* _Instructions for the task_
Which lines of the entries contain the string "structures"? Copy each of them.

* _Exercise input_
——————

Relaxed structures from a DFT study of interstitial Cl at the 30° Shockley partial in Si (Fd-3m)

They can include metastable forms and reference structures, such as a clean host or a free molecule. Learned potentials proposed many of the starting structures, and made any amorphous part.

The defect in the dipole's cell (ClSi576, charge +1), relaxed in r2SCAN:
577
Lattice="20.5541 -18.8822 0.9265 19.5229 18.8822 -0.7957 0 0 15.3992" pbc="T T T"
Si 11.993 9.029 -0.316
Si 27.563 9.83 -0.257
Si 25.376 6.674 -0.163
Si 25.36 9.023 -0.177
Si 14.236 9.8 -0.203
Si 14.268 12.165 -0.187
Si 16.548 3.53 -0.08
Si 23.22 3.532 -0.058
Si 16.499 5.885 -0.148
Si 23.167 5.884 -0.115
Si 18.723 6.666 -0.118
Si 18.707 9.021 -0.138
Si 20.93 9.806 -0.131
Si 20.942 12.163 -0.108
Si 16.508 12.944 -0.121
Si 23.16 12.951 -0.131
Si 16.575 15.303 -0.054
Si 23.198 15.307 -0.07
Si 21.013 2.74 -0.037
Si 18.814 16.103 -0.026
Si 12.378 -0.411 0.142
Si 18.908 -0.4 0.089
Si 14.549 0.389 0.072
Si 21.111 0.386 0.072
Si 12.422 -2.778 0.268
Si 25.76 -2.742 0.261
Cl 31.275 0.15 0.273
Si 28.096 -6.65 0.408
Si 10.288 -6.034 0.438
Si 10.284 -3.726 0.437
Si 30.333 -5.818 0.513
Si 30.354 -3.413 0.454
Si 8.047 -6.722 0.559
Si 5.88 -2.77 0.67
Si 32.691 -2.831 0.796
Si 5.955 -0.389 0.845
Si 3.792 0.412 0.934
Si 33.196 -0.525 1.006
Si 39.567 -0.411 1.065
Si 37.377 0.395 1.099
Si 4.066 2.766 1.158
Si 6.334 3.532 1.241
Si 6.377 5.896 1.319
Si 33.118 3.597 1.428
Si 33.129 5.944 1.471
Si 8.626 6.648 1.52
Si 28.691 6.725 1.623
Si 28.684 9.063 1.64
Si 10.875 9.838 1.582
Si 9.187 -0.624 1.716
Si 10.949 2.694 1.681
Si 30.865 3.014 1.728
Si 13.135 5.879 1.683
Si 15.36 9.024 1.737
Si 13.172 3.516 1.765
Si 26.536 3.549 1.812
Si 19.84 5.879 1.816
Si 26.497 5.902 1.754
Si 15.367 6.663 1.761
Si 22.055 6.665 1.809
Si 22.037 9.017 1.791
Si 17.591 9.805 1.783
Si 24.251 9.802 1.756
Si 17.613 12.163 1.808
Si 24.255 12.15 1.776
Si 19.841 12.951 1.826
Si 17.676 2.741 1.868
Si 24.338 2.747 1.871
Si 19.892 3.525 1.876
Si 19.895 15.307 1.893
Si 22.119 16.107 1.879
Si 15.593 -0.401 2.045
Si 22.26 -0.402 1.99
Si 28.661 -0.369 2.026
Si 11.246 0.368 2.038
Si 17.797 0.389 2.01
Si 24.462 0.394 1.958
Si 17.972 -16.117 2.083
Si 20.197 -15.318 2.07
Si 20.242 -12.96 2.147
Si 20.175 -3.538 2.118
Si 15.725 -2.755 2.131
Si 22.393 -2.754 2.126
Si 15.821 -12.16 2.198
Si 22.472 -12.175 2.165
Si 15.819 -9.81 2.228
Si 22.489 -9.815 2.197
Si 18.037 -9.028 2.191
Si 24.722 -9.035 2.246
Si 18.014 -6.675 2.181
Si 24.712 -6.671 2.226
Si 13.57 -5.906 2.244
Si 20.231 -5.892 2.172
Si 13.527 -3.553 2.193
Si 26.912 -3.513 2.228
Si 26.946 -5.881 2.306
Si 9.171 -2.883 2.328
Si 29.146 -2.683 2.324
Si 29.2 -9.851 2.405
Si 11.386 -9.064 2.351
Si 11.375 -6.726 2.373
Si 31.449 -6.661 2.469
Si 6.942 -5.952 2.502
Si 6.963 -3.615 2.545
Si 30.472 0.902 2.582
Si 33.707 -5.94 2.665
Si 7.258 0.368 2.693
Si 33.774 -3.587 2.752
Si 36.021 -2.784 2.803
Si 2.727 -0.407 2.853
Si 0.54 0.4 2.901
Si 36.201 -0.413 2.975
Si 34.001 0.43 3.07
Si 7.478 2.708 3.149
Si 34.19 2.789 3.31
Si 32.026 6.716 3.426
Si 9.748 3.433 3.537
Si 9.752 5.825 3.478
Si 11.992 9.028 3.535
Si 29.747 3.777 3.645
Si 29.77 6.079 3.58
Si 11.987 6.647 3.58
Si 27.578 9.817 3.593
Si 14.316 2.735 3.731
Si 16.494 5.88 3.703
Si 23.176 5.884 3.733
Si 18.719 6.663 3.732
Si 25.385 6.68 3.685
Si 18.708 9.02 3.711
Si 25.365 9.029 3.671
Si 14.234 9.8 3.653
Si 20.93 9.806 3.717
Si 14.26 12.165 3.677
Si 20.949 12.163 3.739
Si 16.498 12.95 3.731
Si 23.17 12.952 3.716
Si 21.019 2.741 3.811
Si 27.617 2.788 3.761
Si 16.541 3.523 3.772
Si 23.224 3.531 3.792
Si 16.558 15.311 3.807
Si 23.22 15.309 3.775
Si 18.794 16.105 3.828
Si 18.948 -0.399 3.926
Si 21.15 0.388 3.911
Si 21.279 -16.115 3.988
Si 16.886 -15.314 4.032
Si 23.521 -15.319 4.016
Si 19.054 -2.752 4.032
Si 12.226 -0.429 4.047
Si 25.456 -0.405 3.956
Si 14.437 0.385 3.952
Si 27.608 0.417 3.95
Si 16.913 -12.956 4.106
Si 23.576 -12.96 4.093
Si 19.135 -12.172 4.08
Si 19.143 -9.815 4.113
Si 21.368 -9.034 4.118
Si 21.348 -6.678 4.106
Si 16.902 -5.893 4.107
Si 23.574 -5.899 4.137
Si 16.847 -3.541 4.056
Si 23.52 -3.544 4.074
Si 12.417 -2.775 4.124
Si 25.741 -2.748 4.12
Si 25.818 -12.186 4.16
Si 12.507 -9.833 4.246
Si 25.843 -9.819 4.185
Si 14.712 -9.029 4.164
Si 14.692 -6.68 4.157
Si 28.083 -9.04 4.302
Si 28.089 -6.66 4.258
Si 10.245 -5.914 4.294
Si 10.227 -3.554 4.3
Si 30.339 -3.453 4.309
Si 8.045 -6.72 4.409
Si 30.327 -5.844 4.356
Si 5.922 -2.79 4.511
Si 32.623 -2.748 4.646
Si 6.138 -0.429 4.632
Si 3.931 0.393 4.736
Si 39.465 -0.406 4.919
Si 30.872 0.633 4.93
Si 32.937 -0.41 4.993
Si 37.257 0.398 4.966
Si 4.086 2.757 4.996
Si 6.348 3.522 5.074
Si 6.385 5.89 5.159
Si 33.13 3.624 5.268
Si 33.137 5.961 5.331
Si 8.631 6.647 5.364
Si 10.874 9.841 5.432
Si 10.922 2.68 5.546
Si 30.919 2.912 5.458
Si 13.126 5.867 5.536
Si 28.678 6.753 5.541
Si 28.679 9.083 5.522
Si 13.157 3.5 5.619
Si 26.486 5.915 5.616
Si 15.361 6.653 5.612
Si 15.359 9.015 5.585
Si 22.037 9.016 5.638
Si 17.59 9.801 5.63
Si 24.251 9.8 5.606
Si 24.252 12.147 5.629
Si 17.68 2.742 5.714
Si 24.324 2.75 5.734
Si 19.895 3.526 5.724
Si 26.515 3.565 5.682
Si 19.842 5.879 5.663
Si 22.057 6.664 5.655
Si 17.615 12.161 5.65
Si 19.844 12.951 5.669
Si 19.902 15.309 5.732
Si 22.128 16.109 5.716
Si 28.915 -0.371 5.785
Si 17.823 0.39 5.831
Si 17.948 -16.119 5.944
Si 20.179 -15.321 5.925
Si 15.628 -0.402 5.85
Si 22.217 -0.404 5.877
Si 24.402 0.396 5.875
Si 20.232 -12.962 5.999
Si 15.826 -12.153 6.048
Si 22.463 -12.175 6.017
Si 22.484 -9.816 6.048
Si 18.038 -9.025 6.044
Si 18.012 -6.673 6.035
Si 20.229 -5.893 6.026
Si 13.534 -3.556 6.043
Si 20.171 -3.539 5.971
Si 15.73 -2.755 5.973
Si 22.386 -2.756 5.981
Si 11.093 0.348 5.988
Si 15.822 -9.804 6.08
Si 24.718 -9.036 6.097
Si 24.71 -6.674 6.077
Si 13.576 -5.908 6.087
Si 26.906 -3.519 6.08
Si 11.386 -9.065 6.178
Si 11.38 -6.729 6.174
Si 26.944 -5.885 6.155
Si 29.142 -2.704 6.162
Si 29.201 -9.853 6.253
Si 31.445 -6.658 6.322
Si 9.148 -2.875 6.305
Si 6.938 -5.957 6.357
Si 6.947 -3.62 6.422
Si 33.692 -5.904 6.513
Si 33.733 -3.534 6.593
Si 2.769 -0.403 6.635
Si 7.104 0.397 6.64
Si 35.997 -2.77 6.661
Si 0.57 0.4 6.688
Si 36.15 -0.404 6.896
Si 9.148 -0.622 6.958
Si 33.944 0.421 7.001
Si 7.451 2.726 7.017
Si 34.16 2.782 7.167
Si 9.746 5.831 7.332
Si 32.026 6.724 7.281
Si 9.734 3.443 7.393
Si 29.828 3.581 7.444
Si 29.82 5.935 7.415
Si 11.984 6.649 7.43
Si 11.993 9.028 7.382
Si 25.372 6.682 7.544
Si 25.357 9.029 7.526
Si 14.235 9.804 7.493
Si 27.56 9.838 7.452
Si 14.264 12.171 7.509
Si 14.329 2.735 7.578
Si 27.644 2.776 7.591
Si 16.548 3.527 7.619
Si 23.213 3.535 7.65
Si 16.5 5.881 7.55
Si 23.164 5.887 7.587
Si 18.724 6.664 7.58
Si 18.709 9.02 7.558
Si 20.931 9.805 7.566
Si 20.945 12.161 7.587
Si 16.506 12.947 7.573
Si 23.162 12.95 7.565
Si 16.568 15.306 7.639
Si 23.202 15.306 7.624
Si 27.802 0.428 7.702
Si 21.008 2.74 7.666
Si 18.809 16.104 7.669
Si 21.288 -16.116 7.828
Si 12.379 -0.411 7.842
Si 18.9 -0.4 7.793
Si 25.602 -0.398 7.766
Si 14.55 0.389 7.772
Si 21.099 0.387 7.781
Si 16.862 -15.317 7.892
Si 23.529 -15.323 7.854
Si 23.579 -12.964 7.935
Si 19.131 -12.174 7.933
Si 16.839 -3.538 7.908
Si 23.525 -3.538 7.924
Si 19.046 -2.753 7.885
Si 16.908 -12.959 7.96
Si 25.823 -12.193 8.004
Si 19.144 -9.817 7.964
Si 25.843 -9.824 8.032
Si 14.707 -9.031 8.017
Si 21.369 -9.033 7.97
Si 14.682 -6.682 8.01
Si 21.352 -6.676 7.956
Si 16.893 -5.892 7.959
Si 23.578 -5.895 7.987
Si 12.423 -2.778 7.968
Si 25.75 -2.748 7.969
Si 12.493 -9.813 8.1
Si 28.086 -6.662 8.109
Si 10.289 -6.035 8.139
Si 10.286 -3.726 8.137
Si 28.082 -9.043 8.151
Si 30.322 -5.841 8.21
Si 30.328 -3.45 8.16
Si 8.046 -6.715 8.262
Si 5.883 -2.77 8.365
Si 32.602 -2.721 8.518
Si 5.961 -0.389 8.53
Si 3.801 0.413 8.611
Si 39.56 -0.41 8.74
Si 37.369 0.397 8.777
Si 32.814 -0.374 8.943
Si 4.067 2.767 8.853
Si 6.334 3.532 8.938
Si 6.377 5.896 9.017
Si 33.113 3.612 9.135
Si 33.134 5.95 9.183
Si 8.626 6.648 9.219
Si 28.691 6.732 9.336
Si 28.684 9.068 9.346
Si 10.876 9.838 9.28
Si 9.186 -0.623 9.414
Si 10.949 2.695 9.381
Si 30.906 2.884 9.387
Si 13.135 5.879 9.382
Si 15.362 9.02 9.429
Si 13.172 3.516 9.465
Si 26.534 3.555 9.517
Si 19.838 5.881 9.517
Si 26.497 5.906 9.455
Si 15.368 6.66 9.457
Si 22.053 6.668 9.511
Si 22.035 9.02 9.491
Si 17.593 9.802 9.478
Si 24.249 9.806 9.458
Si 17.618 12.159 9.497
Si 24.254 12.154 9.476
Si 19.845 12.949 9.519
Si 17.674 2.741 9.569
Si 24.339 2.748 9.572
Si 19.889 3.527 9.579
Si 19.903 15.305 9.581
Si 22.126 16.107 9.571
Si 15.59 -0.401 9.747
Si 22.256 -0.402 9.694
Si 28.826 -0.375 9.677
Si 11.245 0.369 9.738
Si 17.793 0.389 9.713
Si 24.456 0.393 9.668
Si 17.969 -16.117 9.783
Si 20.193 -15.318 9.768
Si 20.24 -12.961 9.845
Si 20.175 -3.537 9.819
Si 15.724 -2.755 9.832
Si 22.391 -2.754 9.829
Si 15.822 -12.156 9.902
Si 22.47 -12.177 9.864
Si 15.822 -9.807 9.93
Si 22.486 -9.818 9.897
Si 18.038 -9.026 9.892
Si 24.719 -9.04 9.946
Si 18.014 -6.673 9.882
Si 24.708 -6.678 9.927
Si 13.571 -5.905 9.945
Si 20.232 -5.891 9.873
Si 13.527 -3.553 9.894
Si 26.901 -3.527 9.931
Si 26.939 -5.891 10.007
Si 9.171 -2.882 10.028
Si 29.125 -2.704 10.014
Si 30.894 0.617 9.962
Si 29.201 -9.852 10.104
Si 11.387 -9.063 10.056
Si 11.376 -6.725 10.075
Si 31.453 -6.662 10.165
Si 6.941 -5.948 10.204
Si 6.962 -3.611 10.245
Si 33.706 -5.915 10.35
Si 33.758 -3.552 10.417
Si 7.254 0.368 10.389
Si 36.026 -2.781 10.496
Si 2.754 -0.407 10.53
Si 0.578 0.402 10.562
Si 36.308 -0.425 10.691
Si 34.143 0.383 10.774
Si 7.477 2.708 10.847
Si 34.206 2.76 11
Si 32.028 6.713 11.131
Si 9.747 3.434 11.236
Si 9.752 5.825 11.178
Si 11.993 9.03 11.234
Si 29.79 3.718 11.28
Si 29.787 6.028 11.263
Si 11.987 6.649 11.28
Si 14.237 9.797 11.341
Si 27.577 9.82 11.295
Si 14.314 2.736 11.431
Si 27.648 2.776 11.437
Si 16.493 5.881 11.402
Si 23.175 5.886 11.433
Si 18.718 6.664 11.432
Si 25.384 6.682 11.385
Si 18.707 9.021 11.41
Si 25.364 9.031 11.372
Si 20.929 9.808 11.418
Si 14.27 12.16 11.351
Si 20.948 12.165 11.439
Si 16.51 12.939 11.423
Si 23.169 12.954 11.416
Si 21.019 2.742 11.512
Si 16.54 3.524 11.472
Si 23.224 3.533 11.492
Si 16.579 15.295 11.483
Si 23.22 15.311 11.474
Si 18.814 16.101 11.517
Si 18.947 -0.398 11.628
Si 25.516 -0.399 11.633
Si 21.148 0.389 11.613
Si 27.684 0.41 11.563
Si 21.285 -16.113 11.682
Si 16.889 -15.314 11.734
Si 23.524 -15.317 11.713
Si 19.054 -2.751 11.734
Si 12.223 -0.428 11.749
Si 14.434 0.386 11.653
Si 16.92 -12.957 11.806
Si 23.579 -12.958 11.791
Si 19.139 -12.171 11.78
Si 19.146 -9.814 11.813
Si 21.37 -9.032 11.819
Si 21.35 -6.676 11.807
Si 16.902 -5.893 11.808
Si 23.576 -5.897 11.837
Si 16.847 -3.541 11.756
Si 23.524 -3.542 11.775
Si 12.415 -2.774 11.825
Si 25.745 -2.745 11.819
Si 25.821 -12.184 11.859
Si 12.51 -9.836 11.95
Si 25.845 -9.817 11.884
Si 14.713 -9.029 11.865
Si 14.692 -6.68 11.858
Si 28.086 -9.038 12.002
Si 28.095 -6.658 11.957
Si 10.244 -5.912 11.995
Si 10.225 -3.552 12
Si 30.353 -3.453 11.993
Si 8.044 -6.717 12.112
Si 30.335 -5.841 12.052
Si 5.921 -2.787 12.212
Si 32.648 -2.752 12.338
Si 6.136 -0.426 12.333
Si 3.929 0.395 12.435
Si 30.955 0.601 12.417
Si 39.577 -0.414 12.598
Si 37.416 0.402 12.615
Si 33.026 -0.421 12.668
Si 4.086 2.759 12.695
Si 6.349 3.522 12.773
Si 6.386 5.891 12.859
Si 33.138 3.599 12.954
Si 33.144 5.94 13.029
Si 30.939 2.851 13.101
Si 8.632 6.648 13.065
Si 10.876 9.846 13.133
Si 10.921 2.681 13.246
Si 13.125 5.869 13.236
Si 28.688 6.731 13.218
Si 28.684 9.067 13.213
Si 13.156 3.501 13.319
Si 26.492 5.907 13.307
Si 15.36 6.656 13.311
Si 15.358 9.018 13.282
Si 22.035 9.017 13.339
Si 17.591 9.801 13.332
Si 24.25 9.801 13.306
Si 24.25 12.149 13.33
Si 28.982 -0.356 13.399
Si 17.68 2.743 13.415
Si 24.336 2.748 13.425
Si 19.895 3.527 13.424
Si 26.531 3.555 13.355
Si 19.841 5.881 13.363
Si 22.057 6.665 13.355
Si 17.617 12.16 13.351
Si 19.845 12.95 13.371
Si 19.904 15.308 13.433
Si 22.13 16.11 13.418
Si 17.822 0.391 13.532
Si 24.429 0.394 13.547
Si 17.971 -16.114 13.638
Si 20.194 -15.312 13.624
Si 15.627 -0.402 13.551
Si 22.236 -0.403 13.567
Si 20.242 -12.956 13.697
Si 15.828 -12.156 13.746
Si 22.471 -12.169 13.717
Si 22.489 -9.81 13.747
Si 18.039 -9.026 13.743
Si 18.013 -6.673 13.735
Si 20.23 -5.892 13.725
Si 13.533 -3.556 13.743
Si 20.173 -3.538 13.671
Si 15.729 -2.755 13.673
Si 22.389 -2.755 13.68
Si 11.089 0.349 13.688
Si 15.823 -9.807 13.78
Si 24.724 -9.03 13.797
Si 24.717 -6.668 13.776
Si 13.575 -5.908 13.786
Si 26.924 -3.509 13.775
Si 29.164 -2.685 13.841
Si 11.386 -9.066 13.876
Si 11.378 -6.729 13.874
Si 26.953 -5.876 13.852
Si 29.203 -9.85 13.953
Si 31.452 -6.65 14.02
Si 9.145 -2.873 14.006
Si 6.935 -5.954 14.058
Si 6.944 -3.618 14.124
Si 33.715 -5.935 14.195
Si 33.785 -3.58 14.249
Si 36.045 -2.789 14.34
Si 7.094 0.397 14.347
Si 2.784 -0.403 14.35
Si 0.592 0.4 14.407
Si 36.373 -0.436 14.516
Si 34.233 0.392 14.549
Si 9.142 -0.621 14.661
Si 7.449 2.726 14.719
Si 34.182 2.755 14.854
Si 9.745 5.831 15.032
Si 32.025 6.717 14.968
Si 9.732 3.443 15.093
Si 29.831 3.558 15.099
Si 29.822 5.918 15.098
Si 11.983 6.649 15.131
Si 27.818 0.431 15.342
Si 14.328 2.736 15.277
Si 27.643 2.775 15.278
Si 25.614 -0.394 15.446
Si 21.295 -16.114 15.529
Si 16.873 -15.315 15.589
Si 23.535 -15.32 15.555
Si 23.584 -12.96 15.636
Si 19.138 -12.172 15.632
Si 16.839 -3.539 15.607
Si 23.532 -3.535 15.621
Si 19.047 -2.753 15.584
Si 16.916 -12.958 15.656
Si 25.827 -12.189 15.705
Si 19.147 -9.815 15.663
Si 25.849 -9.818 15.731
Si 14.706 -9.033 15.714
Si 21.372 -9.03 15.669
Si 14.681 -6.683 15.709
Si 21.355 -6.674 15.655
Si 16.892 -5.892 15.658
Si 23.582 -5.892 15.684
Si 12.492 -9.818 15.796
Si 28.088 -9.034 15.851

——————

* _The answer_
Relaxed structures from a DFT study of interstitial Cl at the 30° Shockley partial in Si (Fd-3m)
They can include metastable forms and reference structures, such as a clean host or a free molecule. Learned potentials proposed many of the starting structures, and made any amorphous part.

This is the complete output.